■ Your assignment ■
Output, word for word, the lines of this listing that fall between the line with "With r²SCAN, we obtain for BrCl5PdTl2" and the line with "Calculations on Cl", counting both of those lines, and no others.

■ Data records ■

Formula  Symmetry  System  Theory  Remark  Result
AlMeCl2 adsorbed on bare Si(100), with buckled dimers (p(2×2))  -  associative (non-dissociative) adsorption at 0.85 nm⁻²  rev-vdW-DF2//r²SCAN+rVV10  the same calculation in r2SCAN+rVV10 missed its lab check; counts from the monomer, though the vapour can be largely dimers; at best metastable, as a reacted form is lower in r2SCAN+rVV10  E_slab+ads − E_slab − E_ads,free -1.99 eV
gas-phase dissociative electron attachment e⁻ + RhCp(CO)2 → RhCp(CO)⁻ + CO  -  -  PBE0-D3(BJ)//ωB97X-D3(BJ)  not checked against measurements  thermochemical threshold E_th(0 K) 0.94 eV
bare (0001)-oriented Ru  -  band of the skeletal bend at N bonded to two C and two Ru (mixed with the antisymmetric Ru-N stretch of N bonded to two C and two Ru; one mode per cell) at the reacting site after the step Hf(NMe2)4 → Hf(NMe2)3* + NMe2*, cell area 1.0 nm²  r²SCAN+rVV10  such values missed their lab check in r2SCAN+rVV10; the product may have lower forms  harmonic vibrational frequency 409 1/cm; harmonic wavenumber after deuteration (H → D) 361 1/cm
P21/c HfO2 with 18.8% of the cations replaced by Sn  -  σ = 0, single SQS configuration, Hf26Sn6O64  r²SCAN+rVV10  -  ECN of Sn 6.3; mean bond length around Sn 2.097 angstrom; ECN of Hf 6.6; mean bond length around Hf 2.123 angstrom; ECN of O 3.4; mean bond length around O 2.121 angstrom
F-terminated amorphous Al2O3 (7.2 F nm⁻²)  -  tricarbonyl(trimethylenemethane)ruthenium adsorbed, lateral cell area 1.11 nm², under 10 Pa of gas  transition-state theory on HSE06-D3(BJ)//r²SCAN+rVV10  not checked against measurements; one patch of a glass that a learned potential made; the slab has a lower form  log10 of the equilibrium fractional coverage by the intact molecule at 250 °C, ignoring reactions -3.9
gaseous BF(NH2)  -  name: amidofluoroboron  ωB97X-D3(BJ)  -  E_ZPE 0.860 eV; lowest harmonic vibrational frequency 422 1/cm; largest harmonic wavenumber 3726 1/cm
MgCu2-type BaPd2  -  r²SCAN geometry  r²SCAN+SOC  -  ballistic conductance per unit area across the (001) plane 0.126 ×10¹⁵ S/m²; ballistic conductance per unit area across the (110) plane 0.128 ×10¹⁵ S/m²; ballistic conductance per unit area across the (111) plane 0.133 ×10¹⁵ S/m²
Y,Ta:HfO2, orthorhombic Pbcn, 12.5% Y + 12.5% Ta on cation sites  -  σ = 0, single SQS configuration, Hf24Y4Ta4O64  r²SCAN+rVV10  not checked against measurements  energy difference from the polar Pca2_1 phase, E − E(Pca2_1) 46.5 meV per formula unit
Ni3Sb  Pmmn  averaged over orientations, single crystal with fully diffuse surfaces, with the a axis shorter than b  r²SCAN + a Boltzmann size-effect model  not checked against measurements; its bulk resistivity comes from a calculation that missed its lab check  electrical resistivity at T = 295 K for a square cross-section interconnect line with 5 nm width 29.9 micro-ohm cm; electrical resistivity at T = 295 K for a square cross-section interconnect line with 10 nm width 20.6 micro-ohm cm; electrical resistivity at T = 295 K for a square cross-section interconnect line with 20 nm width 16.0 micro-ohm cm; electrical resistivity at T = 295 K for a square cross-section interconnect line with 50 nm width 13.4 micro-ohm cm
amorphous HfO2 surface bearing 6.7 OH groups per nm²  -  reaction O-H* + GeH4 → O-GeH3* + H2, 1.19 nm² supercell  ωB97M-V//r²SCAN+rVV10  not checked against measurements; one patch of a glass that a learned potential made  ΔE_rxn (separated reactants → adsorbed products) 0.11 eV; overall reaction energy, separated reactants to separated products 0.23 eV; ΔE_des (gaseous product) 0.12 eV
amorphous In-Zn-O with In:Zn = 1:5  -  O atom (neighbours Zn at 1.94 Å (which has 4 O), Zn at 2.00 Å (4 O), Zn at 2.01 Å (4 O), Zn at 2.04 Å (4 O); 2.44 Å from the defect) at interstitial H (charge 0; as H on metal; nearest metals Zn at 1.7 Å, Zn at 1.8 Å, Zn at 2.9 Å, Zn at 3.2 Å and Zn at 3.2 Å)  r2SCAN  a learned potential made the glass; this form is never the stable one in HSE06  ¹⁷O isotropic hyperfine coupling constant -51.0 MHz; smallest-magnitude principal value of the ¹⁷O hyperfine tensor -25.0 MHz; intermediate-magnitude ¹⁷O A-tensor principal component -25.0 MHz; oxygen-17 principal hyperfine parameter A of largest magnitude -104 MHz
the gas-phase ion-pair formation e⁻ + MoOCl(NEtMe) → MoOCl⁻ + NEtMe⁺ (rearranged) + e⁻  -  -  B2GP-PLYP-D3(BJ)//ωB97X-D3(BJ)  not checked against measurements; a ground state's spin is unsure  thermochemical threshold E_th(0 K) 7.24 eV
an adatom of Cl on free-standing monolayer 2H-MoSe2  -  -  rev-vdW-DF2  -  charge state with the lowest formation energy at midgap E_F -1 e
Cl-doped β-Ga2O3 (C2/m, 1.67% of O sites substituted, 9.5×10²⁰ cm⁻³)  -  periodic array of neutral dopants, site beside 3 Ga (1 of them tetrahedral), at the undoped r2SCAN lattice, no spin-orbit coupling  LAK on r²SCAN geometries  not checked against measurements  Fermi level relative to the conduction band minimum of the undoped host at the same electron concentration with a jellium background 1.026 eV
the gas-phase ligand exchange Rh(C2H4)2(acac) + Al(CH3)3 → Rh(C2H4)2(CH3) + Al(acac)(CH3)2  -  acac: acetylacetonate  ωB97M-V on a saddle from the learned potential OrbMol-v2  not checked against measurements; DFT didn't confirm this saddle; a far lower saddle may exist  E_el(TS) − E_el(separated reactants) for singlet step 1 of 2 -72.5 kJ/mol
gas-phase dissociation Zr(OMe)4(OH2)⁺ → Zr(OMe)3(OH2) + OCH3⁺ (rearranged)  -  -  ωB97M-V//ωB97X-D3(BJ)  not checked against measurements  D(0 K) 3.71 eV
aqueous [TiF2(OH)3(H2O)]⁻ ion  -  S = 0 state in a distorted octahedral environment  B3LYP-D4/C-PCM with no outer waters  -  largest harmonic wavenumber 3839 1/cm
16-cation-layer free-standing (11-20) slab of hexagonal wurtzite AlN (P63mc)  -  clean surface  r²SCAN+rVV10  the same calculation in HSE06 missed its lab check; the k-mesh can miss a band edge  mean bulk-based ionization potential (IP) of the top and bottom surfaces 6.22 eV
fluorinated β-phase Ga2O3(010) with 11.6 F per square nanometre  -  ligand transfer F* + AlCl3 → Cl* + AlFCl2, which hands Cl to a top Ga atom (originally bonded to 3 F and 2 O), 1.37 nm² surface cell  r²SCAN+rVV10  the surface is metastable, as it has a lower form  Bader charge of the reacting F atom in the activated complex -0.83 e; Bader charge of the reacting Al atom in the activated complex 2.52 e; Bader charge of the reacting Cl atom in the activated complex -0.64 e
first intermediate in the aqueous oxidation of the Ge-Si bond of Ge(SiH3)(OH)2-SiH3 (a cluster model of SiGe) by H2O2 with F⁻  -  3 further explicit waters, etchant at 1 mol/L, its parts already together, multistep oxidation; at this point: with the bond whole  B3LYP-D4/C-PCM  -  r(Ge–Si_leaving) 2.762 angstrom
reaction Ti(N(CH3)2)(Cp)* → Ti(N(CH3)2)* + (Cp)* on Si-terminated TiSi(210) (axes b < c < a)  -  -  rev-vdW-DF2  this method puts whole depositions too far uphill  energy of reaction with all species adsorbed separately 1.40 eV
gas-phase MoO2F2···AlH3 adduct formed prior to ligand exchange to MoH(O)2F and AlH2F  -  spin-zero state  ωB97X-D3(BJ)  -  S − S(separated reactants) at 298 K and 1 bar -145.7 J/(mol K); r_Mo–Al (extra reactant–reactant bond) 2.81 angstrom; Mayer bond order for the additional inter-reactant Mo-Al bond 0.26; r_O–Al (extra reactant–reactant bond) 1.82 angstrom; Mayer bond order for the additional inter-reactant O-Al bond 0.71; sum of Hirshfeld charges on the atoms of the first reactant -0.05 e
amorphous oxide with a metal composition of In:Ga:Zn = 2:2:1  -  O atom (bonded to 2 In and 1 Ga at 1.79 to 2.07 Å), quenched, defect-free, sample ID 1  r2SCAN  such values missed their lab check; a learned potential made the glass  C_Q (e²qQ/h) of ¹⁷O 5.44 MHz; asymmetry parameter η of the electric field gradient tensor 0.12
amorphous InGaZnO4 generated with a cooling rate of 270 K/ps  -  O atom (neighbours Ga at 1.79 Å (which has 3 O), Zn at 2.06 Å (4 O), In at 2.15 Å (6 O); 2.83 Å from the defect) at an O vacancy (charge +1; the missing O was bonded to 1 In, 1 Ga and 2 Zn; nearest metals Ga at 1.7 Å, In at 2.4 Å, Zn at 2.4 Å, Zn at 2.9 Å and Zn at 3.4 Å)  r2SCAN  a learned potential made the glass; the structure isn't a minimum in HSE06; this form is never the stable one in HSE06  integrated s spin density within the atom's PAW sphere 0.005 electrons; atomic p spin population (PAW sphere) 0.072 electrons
---
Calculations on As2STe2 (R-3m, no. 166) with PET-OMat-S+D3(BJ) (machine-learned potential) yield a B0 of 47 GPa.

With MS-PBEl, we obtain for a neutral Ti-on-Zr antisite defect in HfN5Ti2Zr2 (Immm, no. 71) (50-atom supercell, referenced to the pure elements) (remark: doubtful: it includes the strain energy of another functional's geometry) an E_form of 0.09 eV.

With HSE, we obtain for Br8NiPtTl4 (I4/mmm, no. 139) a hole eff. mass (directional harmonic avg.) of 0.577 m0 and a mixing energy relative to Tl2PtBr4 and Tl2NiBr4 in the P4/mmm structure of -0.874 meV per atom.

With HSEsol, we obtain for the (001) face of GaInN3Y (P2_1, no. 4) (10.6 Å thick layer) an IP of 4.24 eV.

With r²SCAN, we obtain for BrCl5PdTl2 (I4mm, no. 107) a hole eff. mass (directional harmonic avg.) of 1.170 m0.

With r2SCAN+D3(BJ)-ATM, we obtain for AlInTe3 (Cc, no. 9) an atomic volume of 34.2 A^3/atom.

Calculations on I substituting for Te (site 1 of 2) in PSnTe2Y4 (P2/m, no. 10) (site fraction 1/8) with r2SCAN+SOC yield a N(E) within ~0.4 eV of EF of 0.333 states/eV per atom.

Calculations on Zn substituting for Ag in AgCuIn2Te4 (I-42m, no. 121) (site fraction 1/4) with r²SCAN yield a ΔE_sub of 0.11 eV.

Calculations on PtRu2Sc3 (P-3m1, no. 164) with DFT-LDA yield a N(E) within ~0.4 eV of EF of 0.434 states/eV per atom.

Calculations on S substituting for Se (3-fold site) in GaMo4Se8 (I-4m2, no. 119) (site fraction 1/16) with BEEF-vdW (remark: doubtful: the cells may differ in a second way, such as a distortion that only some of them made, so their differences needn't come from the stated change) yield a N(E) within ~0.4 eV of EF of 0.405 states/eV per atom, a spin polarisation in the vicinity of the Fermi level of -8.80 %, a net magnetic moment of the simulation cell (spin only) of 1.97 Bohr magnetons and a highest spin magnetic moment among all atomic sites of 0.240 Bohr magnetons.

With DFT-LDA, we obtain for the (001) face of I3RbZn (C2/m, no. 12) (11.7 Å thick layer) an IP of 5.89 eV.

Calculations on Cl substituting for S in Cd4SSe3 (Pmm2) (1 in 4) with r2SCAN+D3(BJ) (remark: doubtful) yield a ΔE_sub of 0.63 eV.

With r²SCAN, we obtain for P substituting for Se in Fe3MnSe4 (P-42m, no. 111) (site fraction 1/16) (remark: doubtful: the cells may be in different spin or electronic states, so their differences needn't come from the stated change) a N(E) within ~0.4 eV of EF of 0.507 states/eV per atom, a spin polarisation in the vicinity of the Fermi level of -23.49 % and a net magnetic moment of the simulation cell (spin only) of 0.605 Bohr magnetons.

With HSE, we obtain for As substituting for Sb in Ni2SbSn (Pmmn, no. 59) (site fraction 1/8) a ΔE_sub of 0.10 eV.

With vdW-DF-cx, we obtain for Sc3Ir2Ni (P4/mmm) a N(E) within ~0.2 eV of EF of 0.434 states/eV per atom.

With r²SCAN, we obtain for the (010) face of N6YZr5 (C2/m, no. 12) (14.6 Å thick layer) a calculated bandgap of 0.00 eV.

■ Output of the task ■
With r²SCAN, we obtain for BrCl5PdTl2 (I4mm, no. 107) a hole eff. mass (directional harmonic avg.) of 1.170 m0.

With r2SCAN+D3(BJ)-ATM, we obtain for AlInTe3 (Cc, no. 9) an atomic volume of 34.2 A^3/atom.

Calculations on I substituting for Te (site 1 of 2) in PSnTe2Y4 (P2/m, no. 10) (site fraction 1/8) with r2SCAN+SOC yield a N(E) within ~0.4 eV of EF of 0.333 states/eV per atom.

Calculations on Zn substituting for Ag in AgCuIn2Te4 (I-42m, no. 121) (site fraction 1/4) with r²SCAN yield a ΔE_sub of 0.11 eV.

Calculations on PtRu2Sc3 (P-3m1, no. 164) with DFT-LDA yield a N(E) within ~0.4 eV of EF of 0.434 states/eV per atom.

Calculations on S substituting for Se (3-fold site) in GaMo4Se8 (I-4m2, no. 119) (site fraction 1/16) with BEEF-vdW (remark: doubtful: the cells may differ in a second way, such as a distortion that only some of them made, so their differences needn't come from the stated change) yield a N(E) within ~0.4 eV of EF of 0.405 states/eV per atom, a spin polarisation in the vicinity of the Fermi level of -8.80 %, a net magnetic moment of the simulation cell (spin only) of 1.97 Bohr magnetons and a highest spin magnetic moment among all atomic sites of 0.240 Bohr magnetons.

With DFT-LDA, we obtain for the (001) face of I3RbZn (C2/m, no. 12) (11.7 Å thick layer) an IP of 5.89 eV.

Calculations on Cl substituting for S in Cd4SSe3 (Pmm2) (1 in 4) with r2SCAN+D3(BJ) (remark: doubtful) yield a ΔE_sub of 0.63 eV.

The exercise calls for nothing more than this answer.